**WORK ORDER**
Transcribe exactly, and only, the lines from the one containing "Calculations on NaGaCuPt3" through the end of the material.

**DATASET RECORDS**
formula; symmetry; functional; bulk modulus [GPa]
orthorhombic RbKCuP; Pnma, #62; ML-r²SCAN+rVV10; 24.4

# Output of a DFT surrogate (not simulated directly)

Calculations on NaGaCuPt3 (space group R-3m) with ML-r2SCAN meta-GGA yield a root mean square (RMS) electron velocity on the Fermi surface of 6.7 ×10⁵ m/s.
Output of a DFT surrogate for known or invented materials (not first-principles results).

Calculations on K(110)/MgTiO$_3$(0001) (ilmenite structure) with ML-r²SCAN+rVV10 (remark: this method failed a lab check) yield a work of separation of 0.9 J/m². Calculations on MnTl$_{12}$CuTe$_4$S$_4$ (space group Cmcm, #63) with ML-DFT-HSE06 yield an estimated band gap of 0.0 eV. Calculations on O-site N in Dy(BrO$_3$)$_3$ (space group P2$_1$/c, #14) with ML-DFT-HSE06 (remark: further charges may be stable; 4f levels left out) yield a transition level above valence band (+1/0) of 2.0 eV. With ML-DFT-HSE06, we obtain for Ta on Si's site in Na2Si2O5 (space group Pbcn) (remark: further charges may be stable) a transition level above valence band (+1/0) of 4.9 eV.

**RESPONSE FOR THIS EXERCISE**
Calculations on NaGaCuPt3 (space group R-3m) with ML-r2SCAN meta-GGA yield a root mean square (RMS) electron velocity on the Fermi surface of 6.7 ×10⁵ m/s.
Output of a DFT surrogate for known or invented materials (not first-principles results).

Calculations on K(110)/MgTiO$_3$(0001) (ilmenite structure) with ML-r²SCAN+rVV10 (remark: this method failed a lab check) yield a work of separation of 0.9 J/m². Calculations on MnTl$_{12}$CuTe$_4$S$_4$ (space group Cmcm, #63) with ML-DFT-HSE06 yield an estimated band gap of 0.0 eV. Calculations on O-site N in Dy(BrO$_3$)$_3$ (space group P2$_1$/c, #14) with ML-DFT-HSE06 (remark: further charges may be stable; 4f levels left out) yield a transition level above valence band (+1/0) of 2.0 eV. With ML-DFT-HSE06, we obtain for Ta on Si's site in Na2Si2O5 (space group Pbcn) (remark: further charges may be stable) a transition level above valence band (+1/0) of 4.9 eV.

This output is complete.